* _What you need to do_
Two lines in the data below mark the range: the one with "F 1.604 5.602 17.314" and the one with "Si 3.581 1.027 24.937". Return both, along with every line between them, exactly.

* _Record set_
BEGIN

Relaxed structures from a DFT study of these cases:
- a regular Si-Si bond with added 2 F near the interface of Si4O5N2 on Si(001)
- a regular Si-Si bond near the interface of Si4O5N2 on Si(001)

They can include metastable forms and reference structures, such as a clean host or a free molecule. Learned potentials proposed many of the starting structures, and made any amorphous part.

A periodic cell (F2H6N22O54Si154), relaxed in r2SCAN:
238
Lattice="11.5491 0 0 0 11.5491 0 -0.5436 -0.5228 28.8671" pbc="T T T"
O 10.918 7.296 0.168
O 3.313 11.332 0.321
O 0.404 11.359 0.297
Si 10.31 11.422 0.498
Si 9.304 3.845 0.569
O 5.155 6.027 0.59
Si 4.954 11.254 0.625
Si 2.204 3.562 0.658
Si 4.577 7.539 0.651
Si 5.205 3.285 0.829
Si 9.473 7.453 1.006
Si 2.277 7.595 1.009
Si 1.855 11.359 1.117
Si 9.568 1.793 1.81
O 5.558 8.075 1.838
Si 5.478 5.24 2.034
Si 1.798 5.533 2.014
Si 9.56 9.586 1.958
Si 5.495 1.458 2.136
Si 1.845 1.831 2.233
Si 9.384 5.52 2.226
Si 5.54 9.667 2.284
Si 1.826 9.43 2.373
Si 7.592 1.726 3.262
Si 11.36 1.865 3.409
Si 7.396 5.612 3.412
Si 11.411 5.566 3.42
Si 7.623 9.66 3.386
Si 3.653 5.568 3.497
Si 11.347 9.464 3.509
Si 3.705 1.73 3.629
Si 3.695 9.575 3.736
Si 7.503 3.659 4.729
Si 7.506 7.617 4.697
Si 7.59 -0.059 4.817
Si 11.365 7.505 4.802
Si 11.371 11.455 4.78
Si 3.704 3.696 4.907
Si 11.387 3.713 4.852
Si 3.703 7.52 4.864
Si 3.649 11.455 5.051
Si 9.418 7.54 6.123
Si 5.666 -0.112 6.221
Si 9.485 -0.098 6.19
Si 1.753 3.695 6.23
Si 5.648 3.687 6.205
Si 9.424 3.714 6.153
Si 1.742 7.543 6.179
Si 5.645 7.565 6.172
Si 1.675 -0.104 6.252
Si 5.654 5.641 7.543
Si 9.429 5.643 7.531
Si 1.717 9.482 7.529
Si 5.624 9.486 7.542
Si 9.457 9.481 7.499
Si 1.731 1.795 7.606
Si 5.631 1.787 7.584
Si 9.465 1.809 7.559
Si 1.752 5.64 7.572
Si 3.687 1.772 8.914
Si 7.546 1.791 8.925
Si 3.705 5.649 8.909
Si 7.541 5.65 8.934
Si 11.363 5.647 8.92
Si 3.658 9.504 8.864
Si 7.549 9.488 8.892
Si 11.367 9.492 8.897
Si 11.372 1.796 8.951
Si 3.671 -0.154 10.268
Si -0.166 -0.148 10.296
Si 7.532 -0.143 10.265
Si -0.166 3.714 10.288
Si 3.694 3.697 10.256
Si 7.536 3.714 10.267
Si -0.164 7.599 10.274
Si 3.667 7.608 10.255
Si 7.54 7.589 10.28
Si 5.596 -0.147 11.617
Si 9.442 -0.132 11.634
Si 1.779 3.681 11.631
Si 5.613 3.711 11.618
Si 9.449 3.684 11.616
Si 9.473 7.62 11.631
Si 5.59 7.668 11.612
Si 1.774 -0.159 11.669
Si 1.756 7.577 11.662
Si 9.517 5.64 12.874
Si 5.538 5.707 12.866
Si 1.759 1.77 13.036
Si 5.607 1.763 12.969
Si 9.425 1.772 13.008
Si 1.767 5.602 12.975
Si 9.429 9.537 13.036
Si 1.812 9.487 13.079
Si 5.639 9.556 13.08
Si 7.53 5.785 14.043
Si -0.172 5.469 14.307
Si 3.689 5.667 14.341
Si -0.186 9.493 14.349
Si -0.209 1.711 14.368
Si 7.492 1.732 14.378
Si 3.726 1.797 14.366
Si 3.757 9.504 14.497
Si 7.561 9.637 14.511
Si 7.346 3.869 15.285
Si -0.172 7.461 15.504
Si 7.533 7.553 15.592
Si 3.693 3.733 15.707
Si -0.192 -0.171 15.788
Si 3.738 -0.051 15.804
Si 11.243 3.552 15.796
Si 3.802 7.513 15.839
Si 7.621 -0.01 16.064
Si 9.067 3.857 16.762
Si 5.649 4.439 16.81
Si 9.481 7.094 16.789
Si 1.693 7.8 16.841
F 1.8 9.447 16.849
Si 1.74 0.273 17.005
H 1.704 1.791 16.975
Si 1.734 3.88 17.012
Si 5.799 6.794 16.958
F 1.643 5.515 17.148
Si 5.572 -0.036 17.315
N 9.325 5.426 17.417
Si 9.688 -0.027 17.482
O 8.308 2.755 17.792
O 5.342 10.103 18.198
O 6.054 3.946 18.358
N 9.783 7.633 18.422
O 1.339 7.652 18.414
N 5.655 1.335 18.454
O 6.302 6.967 18.513
O 9.501 10.23 18.454
O 10.252 1.118 18.552
Si 6.908 2.588 18.625
O 2.031 3.534 18.573
Si 9.735 6.005 18.958
Si 1.841 -0.052 19.363
Si 9.4 8.937 19.425
O 11.156 5.446 19.49
N 3.558 -0.118 19.622
O 3.41 8.654 19.591
Si 4.424 9.927 19.555
Si 4.548 1.297 19.823
Si 1.809 8.346 19.787
Si 7.159 7.053 19.891
N 1.039 1.45 20.018
N 7.812 8.66 20.012
Si 10.861 1.308 20.066
O 7.415 2.308 20.128
Si 1.932 2.981 20.092
N 8.505 5.915 20.127
N 1.187 9.988 20.066
N 3.494 2.485 20.63
O 7.58 -0.316 20.807
O 1.365 7.106 20.825
O 10.38 9.014 20.77
O 5.424 9.697 20.805
O 10.574 -0.023 20.93
O 10.148 2.498 20.911
Si 0.461 5.691 20.853
H 6.162 6.826 20.938
O 1.343 4.277 20.978
Si 7.026 9.734 21.069
Si 7.066 1.165 21.249
Si -0.105 10.193 21.193
N 5.389 1.124 21.367
Si 9.018 5.631 21.739
H 2.954 0.455 22.127
Si 3.905 1.568 22.111
N 10.749 5.838 22.051
O 8.608 4.146 22.234
Si 9.254 2.669 22.279
O 8.011 1.633 22.474
O 8.104 6.686 22.564
O 7.322 9.261 22.605
O 0.543 10.373 22.68
Si 7.235 7.809 23.323
O 5.646 7.423 23.372
O 10.184 2.459 23.573
O 3.958 2.035 23.672
Si 10.961 6.151 23.733
H 1.253 4.713 23.756
O 10.802 7.739 24.077
Si 1.009 10.89 24.173
H 7.075 4.383 24.34
N 0.865 5.457 24.322
O 3.231 8.094 24.34
O 2.516 -0.072 24.394
O 9.648 5.527 24.476
O 0.059 0.559 24.633
Si 4.711 7.513 24.691
Si 3.584 1.032 24.94
Si 10.493 1.676 24.949
N 7.84 7.747 24.926
N 0.879 9.482 25.132
N 7.11 4.952 25.175
Si 8.386 6.084 25.328
Si 10.907 8.753 25.345
O 4.92 0.265 25.435
O 4.601 6.03 25.379
O 9.793 9.918 25.429
Si 2.201 8.504 25.547
O 9.213 0.929 25.603
N 5.383 8.622 25.823
O 11.011 2.79 25.985
Si 1.355 5.551 25.974
Si 7.064 8.833 26.038
N 7.28 10.555 26.026
O 3.034 1.947 26.154
Si 5.734 5.147 26.172
O 1.816 7.08 26.222
Si 8.907 11.02 26.241
O 2.482 4.47 26.402
Si 5.943 -0.08 26.663
O 10.881 7.916 26.725
O 2.964 9.385 26.657
N 5.101 3.673 26.798
Si 3.408 3.289 27.023
N 0.011 5.26 27.019
N 8.871 6.156 26.953
Si 4.459 9.106 27.174
O 6.5 1.301 27.307
Si -0.386 3.62 27.356
O 6.295 6.038 27.421
Si 10.461 6.513 27.431
O 7.457 8.385 27.557
O 9.234 11.016 27.833
Si 6.087 2.756 27.93
N 5.109 10.54 27.887
Si 7.627 6.799 27.954
O 0.732 2.832 28.204
O 4.38 7.892 28.22
O 9.898 3.598 28.327
O 7.439 3.454 28.476
H 1.213 7.323 28.524
N 3.199 2.991 28.738

A periodic cell (F2H6N22O54Si154), relaxed in r2SCAN:
238
Lattice="11.5491 0 0 0 11.5491 0 -0.5436 -0.5228 28.8671" pbc="T T T"
O 10.915 7.293 0.163
O 0.398 11.349 0.295
O 3.306 11.323 0.318
Si 10.303 11.415 0.493
Si 2.2 3.554 0.649
Si 9.3 3.84 0.57
O 5.151 6.021 0.587
Si 4.572 7.531 0.65
Si 4.948 11.248 0.624
Si 5.204 3.282 0.824
Si 9.47 7.445 1.003
Si 2.271 7.587 1.006
Si 1.848 11.35 1.114
Si 9.56 1.785 1.806
O 5.552 8.069 1.837
Si 5.472 5.235 2.033
Si 1.79 5.524 2.009
Si 9.551 9.579 1.954
Si 5.487 1.454 2.131
Si 1.838 1.825 2.226
Si 9.375 5.514 2.226
Si 5.532 9.66 2.284
Si 1.818 9.421 2.372
Si 7.583 1.719 3.258
Si 11.353 1.857 3.404
Si 7.387 5.607 3.412
Si 11.404 5.558 3.417
Si 7.615 9.653 3.385
Si 3.644 5.559 3.495
Si 11.338 9.455 3.506
Si 3.697 1.723 3.625
Si 3.686 9.565 3.735
Si 7.492 3.651 4.725
Si 7.496 7.61 4.698
Si 7.581 -0.066 4.815
Si 11.378 3.704 4.848
Si 11.354 7.497 4.801
Si 11.361 11.447 4.777
Si 3.694 3.687 4.905
Si 3.693 7.51 4.865
Si 3.639 11.447 5.047
Si 9.413 3.706 6.146
Si 9.408 7.531 6.124
Si 1.663 -0.112 6.248
Si 9.476 -0.105 6.188
Si 1.742 3.686 6.227
Si 5.639 3.677 6.204
Si 1.731 7.534 6.178
Si 5.635 7.555 6.174
Si 5.655 11.428 6.218
Si 5.644 5.628 7.544
Si 9.418 5.63 7.528
Si 1.704 9.474 7.527
Si 5.613 9.478 7.542
Si 9.444 9.474 7.498
Si 1.718 1.786 7.604
Si 5.619 1.776 7.583
Si 9.452 1.804 7.555
Si 1.741 5.63 7.571
Si 3.673 1.766 8.912
Si 7.535 1.778 8.923
Si 11.357 1.795 8.948
Si 3.693 5.636 8.909
Si 7.534 5.633 8.935
Si 11.35 5.634 8.918
Si 3.644 9.495 8.861
Si 7.537 9.478 8.894
Si 11.353 9.485 8.897
Si 3.656 7.597 10.249
Si 3.655 -0.16 10.262
Si 7.521 -0.153 10.27
Si -0.188 -0.149 10.289
Si -0.171 3.706 10.296
Si 3.68 3.686 10.261
Si 7.518 3.695 10.27
Si -0.178 7.586 10.268
Si 7.528 7.574 10.278
Si 5.579 -0.151 11.613
Si 9.431 -0.151 11.647
Si 1.772 3.684 11.649
Si 5.596 3.709 11.626
Si 9.435 3.656 11.611
Si 5.578 7.644 11.606
Si 9.462 7.602 11.63
Si 1.75 -0.153 11.654
Si 1.741 7.553 11.65
Si 9.484 5.613 12.861
Si 5.489 5.697 12.884
Si 1.758 1.761 13.045
Si 5.586 1.758 12.972
Si 9.416 1.754 13.024
Si 1.799 5.604 13.003
Si 1.791 9.481 13.033
Si 5.628 9.543 13.055
Si 9.419 9.512 13.053
Si 7.498 5.787 14.031
Si -0.19 5.446 14.267
Si -0.206 1.674 14.384
Si 7.471 1.737 14.381
Si 3.717 1.807 14.394
Si 3.686 5.819 14.425
Si -0.172 9.455 14.35
Si 3.72 9.524 14.424
Si 7.535 9.631 14.511
Si 7.295 3.879 15.282
Si -0.262 7.417 15.491
Si 7.448 7.548 15.586
Si 3.678 3.791 15.669
Si -0.187 -0.234 15.809
Si 3.77 -0.077 15.8
Si 11.196 3.548 15.784
Si 7.616 -0.003 16.061
Si 3.711 7.806 16.08
Si 9.018 3.86 16.754
Si 5.607 4.475 16.827
Si 9.39 7.095 16.783
H 1.679 1.739 16.938
Si 1.588 7.256 16.857
Si 1.769 0.183 17.003
Si 1.722 3.69 16.975
Si 5.705 6.828 16.979
F 3.495 9.134 17.205
F 1.604 5.602 17.314
Si 5.598 -0.036 17.36
N 9.271 5.426 17.408
Si 9.674 -0.04 17.481
O 8.284 2.758 17.791
O 1.279 7.976 18.273
N 5.629 1.382 18.444
O 6.047 3.986 18.369
N 9.734 7.632 18.413
O 5.499 10.179 18.352
O 10.247 1.115 18.539
O 6.318 6.977 18.507
O 9.464 10.234 18.468
Si 6.885 2.617 18.63
O 2.025 3.522 18.555
Si 9.689 6.003 18.945
Si 1.846 -0.048 19.38
Si 9.372 8.936 19.432
O 11.121 5.439 19.451
N 3.561 -0.115 19.618
Si 4.443 9.926 19.6
Si 1.802 8.408 19.743
O 3.413 8.658 19.727
Si 4.541 1.309 19.817
Si 7.137 7.057 19.901
N 1.028 1.454 19.999
N 7.797 8.659 20.046
Si 10.846 1.311 20.055
O 7.404 2.32 20.126
Si 1.92 2.98 20.087
N 8.483 5.912 20.131
N 1.175 10.025 20.085
N 3.478 2.491 20.628
O 1.34 7.098 20.677
O 7.571 -0.308 20.821
Si 0.436 5.697 20.806
O 10.377 9.02 20.76
O 10.554 -0.009 20.932
O 10.141 2.508 20.898
O 1.325 4.287 20.94
H 6.137 6.819 20.942
O 5.41 9.701 20.885
Si 7.018 9.742 21.101
Si 7.059 1.176 21.248
Si -0.125 10.207 21.198
N 5.381 1.14 21.362
Si 9.013 5.639 21.736
N 10.751 5.853 22.03
H 2.943 0.459 22.121
Si 3.896 1.572 22.109
O 8.619 4.153 22.24
Si 9.254 2.673 22.273
O 8.005 1.647 22.471
O 8.107 6.694 22.565
O 7.343 9.276 22.634
O 0.513 10.384 22.689
Si 7.241 7.816 23.331
O 5.652 7.43 23.371
O 10.191 2.446 23.561
O 3.952 2.032 23.67
H 1.26 4.72 23.742
Si 10.964 6.155 23.718
O 10.804 7.742 24.063
Si 1.002 10.891 24.179
H 7.076 4.379 24.332
N 0.865 5.458 24.311
O 3.232 8.09 24.337
O 2.512 -0.075 24.387
O 9.652 5.53 24.465
O 0.061 0.561 24.654
Si 4.713 7.511 24.687
Si 3.581 1.027 24.937
Si 10.485 1.674 24.947
N 7.843 7.742 24.933
N 0.878 9.479 25.13
N 7.113 4.945 25.168
Si 8.388 6.077 25.324
Si 10.904 8.75 25.338
O 4.915 0.258 25.432
O 4.604 6.024 25.368
O 9.792 9.916 25.423
Si 2.201 8.501 25.543
O 9.201 0.923 25.59
N 5.382 8.615 25.825
O 10.984 2.795 25.984
Si 1.353 5.547 25.967
Si 7.063 8.825 26.043
N 7.276 10.547 26.026
O 3.03 1.942 26.151
Si 5.735 5.14 26.163
O 1.815 7.075 26.217
Si 8.902 11.016 26.235
O 2.482 4.466 26.391
Si 5.938 -0.087 26.661
O 10.875 7.909 26.714
O 2.962 9.381 26.654
N 5.1 3.668 26.79
Si 3.406 3.285 27.017
N 0.011 5.257 27.013
N 8.871 6.144 26.95
Si 4.456 9.099 27.174
O 6.495 1.294 27.304
Si -0.39 3.619 27.355
O 6.293 6.03 27.414
Si 10.46 6.508 27.427
O 7.457 8.376 27.56
O 9.233 11.016 27.827
Si 6.086 2.751 27.924
N 5.105 10.533 27.886
Si 7.626 6.788 27.951
O 0.736 2.825 28.188
O 4.374 7.884 28.218
O 9.908 3.603 28.345
O 7.444 3.445 28.462
H 1.21 7.316 28.519
N 3.198 2.988 28.733

A periodic cell (F2H6N22O54Si154), relaxed in HSE06:
238
Lattice="11.5491 0 0 0 11.5491 0 -0.5436 -0.5228 28.8671" pbc="T T T"
O 10.912 7.28 0.165
O 3.3 11.322 0.341
O 0.391 11.355 0.324
Si 10.3 11.416 0.521
Si 9.299 3.83 0.576
O 5.147 6.031 0.612
Si 4.94 11.247 0.633
Si 2.197 3.564 0.667
Si 4.571 7.539 0.677
Si 5.184 3.289 0.834
Si 9.472 7.445 1.003
Si 2.271 7.587 1.037
Si 1.844 11.354 1.134
Si 9.565 1.787 1.829
O 5.55 8.074 1.862
Si 5.466 5.239 2.049
Si 1.796 5.525 2.037
Si 9.556 9.576 1.971
Si 5.481 1.458 2.138
Si 1.843 1.83 2.243
Si 9.379 5.513 2.228
Si 5.531 9.666 2.3
Si 1.817 9.427 2.392
Si 7.582 1.722 3.267
Si 11.358 1.862 3.421
Si 7.392 5.604 3.419
O 8.167 12.217 11.297
O 11.087 12.172 11.281
Sr 10.638 21.244 11.334
O 3.473 25.914 11.251
O 12.307 25.915 11.321
Sr 5.325 1.441 11.654
O 2.276 9.744 11.734
O 5.196 9.702 11.739
O 8.153 9.733 11.742
Cs 12.599 14.611 11.704
O 12.281 23.326 11.674
O 3.463 23.36 11.723
O 9.356 23.378 11.707
O 11.095 9.689 11.781
O 6.403 23.294 11.818
Sr 0.655 2.669 17.708
Na 7.652 16.358 17.786
Sr 5.013 22.805 17.972
O 2.191 4.601 18.133
O 8.052 4.581 18.088
O 11.006 4.599 18.098
O 5.096 4.653 18.113
O 3.339 18.313 18.093
O 6.307 18.288 18.072
O 9.237 18.302 18.093
O 12.187 18.351 18.08
Sr 9.716 9.278 18.164
Nb 2.265 12.411 18.229
Nb 5.191 12.41 18.217
Nb 11.145 12.471 18.242
Nb 3.452 25.949 18.205
Nb 6.41 25.993 18.185
Nb 9.341 26.029 18.183
Nb 12.303 25.996 18.181
Nb 8.128 12.504 18.266
Nb 3.641 6.086 18.64
O 6.675 13.767 18.628
O 9.617 13.795 18.57
Nb 7.764 19.678 18.641
Nb 13.66 19.694 18.647
Nb 0.682 6.037 18.672
Nb 6.578 6.047 18.672
Nb 9.54 5.993 18.652
O 12.589 13.747 18.655
Nb 4.832 19.667 18.674
Nb 10.718 19.704 18.65
O 11.121 0.927 18.77
O 2.262 0.984 18.77
O 5.197 0.953 18.801
O 8.162 0.998 18.786
O 3.739 13.651 18.768
Sr 2.024 9.336 18.946
O 12.576 11.324 19.137
O 9.624 11.42 19.133
Sr 9.161 22.94 19.063
O 3.742 11.152 19.179
O 6.665 11.34 19.187
O 7.87 24.927 19.223
O 10.833 24.873 19.239
O 4.938 24.875 19.296
O 13.751 24.892 19.26
Sr 3.865 2.9 19.486
Cs 11.076 16.024 19.665
Na 3.478 17.017 19.986
O 9.518 7.615 20.061
O 12.474 7.647 20.124
O 6.568 7.668 20.104
O 4.84 21.327 20.121
Sr 7.938 3.116 20.232
O 3.656 7.742 20.189
O 7.75 21.297 20.217
Sr 5.383 9.824 20.292
O 10.744 21.339 20.263
O 13.667 21.284 20.258
Sr 12.383 23.403 20.544
O 0.669 5.103 20.628
O 3.623 5.142 20.574
O 6.582 5.126 20.636
O 1.916 18.718 20.584
O 7.781 18.781 20.583
O 10.707 18.775 20.595
Nb 11.116 0.04 20.689
Nb 2.273 0.055 20.711
O 9.553 5.068 20.736
O 4.799 18.771 20.663
Nb 7.895 26.389 20.743
Nb 10.806 26.434 20.731
O 6.687 1.334 21.148
O 9.657 1.523 21.146
Nb 2.168 6.506 21.086
Nb 5.097 6.507 21.083
Nb 8.066 6.559 21.071
Nb 10.987 6.559 21.07
Nb 12.212 20.048 21.101
Nb 3.326 20.14 21.101
Nb 6.332 20.113 21.077
Nb 9.229 20.102 21.103
O 3.754 1.32 21.208
O 0.782 1.428 21.164
O 9.385 25.293 21.52
Sr 4.937 23.5 21.638
O 3.472 25.347 21.597
O 6.36 25.298 21.588
O 12.334 25.438 21.649
Sr 11.273 3.219 21.7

END

* _Expected output_
F 1.604 5.602 17.314
Si 5.598 -0.036 17.36
N 9.271 5.426 17.408
Si 9.674 -0.04 17.481
O 8.284 2.758 17.791
O 1.279 7.976 18.273
N 5.629 1.382 18.444
O 6.047 3.986 18.369
N 9.734 7.632 18.413
O 5.499 10.179 18.352
O 10.247 1.115 18.539
O 6.318 6.977 18.507
O 9.464 10.234 18.468
Si 6.885 2.617 18.63
O 2.025 3.522 18.555
Si 9.689 6.003 18.945
Si 1.846 -0.048 19.38
Si 9.372 8.936 19.432
O 11.121 5.439 19.451
N 3.561 -0.115 19.618
Si 4.443 9.926 19.6
Si 1.802 8.408 19.743
O 3.413 8.658 19.727
Si 4.541 1.309 19.817
Si 7.137 7.057 19.901
N 1.028 1.454 19.999
N 7.797 8.659 20.046
Si 10.846 1.311 20.055
O 7.404 2.32 20.126
Si 1.92 2.98 20.087
N 8.483 5.912 20.131
N 1.175 10.025 20.085
N 3.478 2.491 20.628
O 1.34 7.098 20.677
O 7.571 -0.308 20.821
Si 0.436 5.697 20.806
O 10.377 9.02 20.76
O 10.554 -0.009 20.932
O 10.141 2.508 20.898
O 1.325 4.287 20.94
H 6.137 6.819 20.942
O 5.41 9.701 20.885
Si 7.018 9.742 21.101
Si 7.059 1.176 21.248
Si -0.125 10.207 21.198
N 5.381 1.14 21.362
Si 9.013 5.639 21.736
N 10.751 5.853 22.03
H 2.943 0.459 22.121
Si 3.896 1.572 22.109
O 8.619 4.153 22.24
Si 9.254 2.673 22.273
O 8.005 1.647 22.471
O 8.107 6.694 22.565
O 7.343 9.276 22.634
O 0.513 10.384 22.689
Si 7.241 7.816 23.331
O 5.652 7.43 23.371
O 10.191 2.446 23.561
O 3.952 2.032 23.67
H 1.26 4.72 23.742
Si 10.964 6.155 23.718
O 10.804 7.742 24.063
Si 1.002 10.891 24.179
H 7.076 4.379 24.332
N 0.865 5.458 24.311
O 3.232 8.09 24.337
O 2.512 -0.075 24.387
O 9.652 5.53 24.465
O 0.061 0.561 24.654
Si 4.713 7.511 24.687
Si 3.581 1.027 24.937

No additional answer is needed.